### Assignment
Among the lines below, count those with the word "hexagonal". Answer with the number only.

Recorded data:
++++++++

{"compound": "WMo(100) surface", "space_group": "Pmma, orthorhombic", "method": "ML-RPBE", "RPBE-calculated adsorption energy E_ads for CO [eV]": -1.71}
{"compound": "Nb18N19(22-3) surface", "space_group": "C2, monoclinic", "method": "ML-RPBE", "E_ads(O) from RPBE [eV]": -1.51}
{"compound": "Al4Ac(101) surface", "space_group": "I4/mmm, tetragonal", "method": "an ML model of the study of adsorption in HSE06 (starting from r2SCAN's structures)", "E_ad of Cl using HSE06 [eV]": -2.25}
{"compound": "Pr3VCo5B16", "space_group": "Immm", "system": "(100) surface", "method": "an ML model of the study of adsorption in HSE06 (starting from r2SCAN's structures)", "E_ad of C using HSE06 [eV]": 1.63}
{"compound": "AgNi(101) surface", "space_group": "P4/mmm, tetragonal", "method": "ML-r2SCAN", "H2O adsorption energy (r2SCAN) [eV]": -0.38}
{"compound": "Al2AsP(11-20) surface", "space_group": "R3m, rhombohedral", "method": "an ML model of the study of adsorption in HSE06 (starting from r2SCAN+rVV10's structures)", "E_ad of O using HSE06 [eV]": 0.40}
{"compound": "Mn5TlTe4(10-110) surface", "space_group": "R-3m, rhombohedral", "method": "ML-RPBE", "E_ads(H) from RPBE [eV]": 0.40}
{"compound": "Y6CTe5", "space_group": "C2/m", "system": "(11-1) surface", "method": "ML-RPBE", "E_ads(N) from RPBE [eV]": -1.30}
{"compound": "ZrGe3(100) surface", "space_group": "Cmcm, orthorhombic", "method": "an ML model of the study of adsorption in HSE06+D4 (starting from r2SCAN's structures)", "energy change on carbon adsorption using the HSE06 hybrid functional with Grimme's D4 dispersion [eV]": 2.83}
{"compound": "YCo3Zn9", "space_group": "C2/m", "system": "(110) surface", "method": "ML-r2SCAN", "meta-GGA (r2SCAN) adsorption energy for *H [eV]": -0.51}
{"compound": "SnPt6Ni5(100) surface", "space_group": "Immm, orthorhombic", "method": "an ML model of the study of adsorption in HSE06 (starting from r2SCAN's structures)", "energy of adsorption of OH from the Heyd–Scuseria–Ernzerhof (HSE06) functional [eV]": 0.16}
{"compound": "AlZn(0001) surface", "space_group": "P-6m2, hexagonal", "method": "ML-r2SCAN", "NH3 adsorption energy (r2SCAN) [eV]": -0.53}
{"compound": "Zn3Y2(001) surface", "space_group": "Immm, orthorhombic", "method": "ML-RPBE", "RPBE-calculated adsorption energy E_ads for CO [eV]": -1.60}
{"compound": "Ag3LaCa(010) surface", "space_group": "Cmcm, orthorhombic", "method": "ML-r2SCAN", "meta-GGA (r2SCAN) adsorption energy for *O [eV]": -2.18}
{"compound": "ZrSiC2(10-14) surface", "space_group": "R-3m, rhombohedral", "method": "ML-RPBE", "E_ads(N) from RPBE [eV]": -0.28}
{"compound": "Co2MnHf3(113) surface", "space_group": "P4/mmm, tetragonal", "method": "ML-BEEF-vdW, on RPBE's structures", "O adsorption energy (BEEF-vdW) [eV]": -2.75}
{"compound": "Ga3NiO3(20-1) surface", "space_group": "Cm, monoclinic", "method": "an ML model of the study of adsorption in HSE06+D4 (starting from r2SCAN's structures)", "energy change on hydrogen adsorption using the HSE06 hybrid functional with Grimme's D4 dispersion [eV]": -0.40}
{"compound": "Cu2MnTe3", "space_group": "P21/m", "system": "(100) surface", "method": "ML-RPBE", "E_ads(C) from RPBE [eV]": 4.27}
{"compound": "Ti3Cu2O7(10-1) surface", "space_group": "P-1, triclinic", "method": "an ML model of the study of adsorption in HSE06 (starting from r2SCAN+rVV10's structures)", "energy of adsorption of CO from the Heyd–Scuseria–Ernzerhof (HSE06) functional [eV]": -0.69}
{"compound": "CuNi2Sb(110) surface", "space_group": "Fm-3m, cubic", "method": "ML-RPBE", "RPBE-calculated adsorption energy E_ads for CO [eV]": -1.23}
{"compound": "CuO2", "space_group": "P42/mnm", "system": "(001) surface", "method": "ML-RPBE", "RPBE-calculated adsorption energy E_ads for OH [eV]": 1.50}
{"compound": "SnGaEu(11-20) surface", "space_group": "P63/mmc, hexagonal", "method": "an ML model of the study of adsorption in HSE06+D4 (starting from r2SCAN's structures)", "adsorption energy E_ads of COOH calculated using HSE06 with the D4 dispersion correction [eV]": -1.51}
{"compound": "Ti5Si2Sn(001) surface", "space_group": "Fmmm, orthorhombic", "method": "ML-RPBE", "RPBE-calculated adsorption energy E_ads for CO [eV]": -2.78}
{"compound": "CrSr3O5(100) surface", "space_group": "P4/nmm, tetragonal", "method": "an ML model of the study of adsorption in HSE06+D4 (starting from r2SCAN's structures)", "energy change on fluorine adsorption using the HSE06 hybrid functional with Grimme's D4 dispersion [eV]": -1.50}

++++++++

### Output for this task
2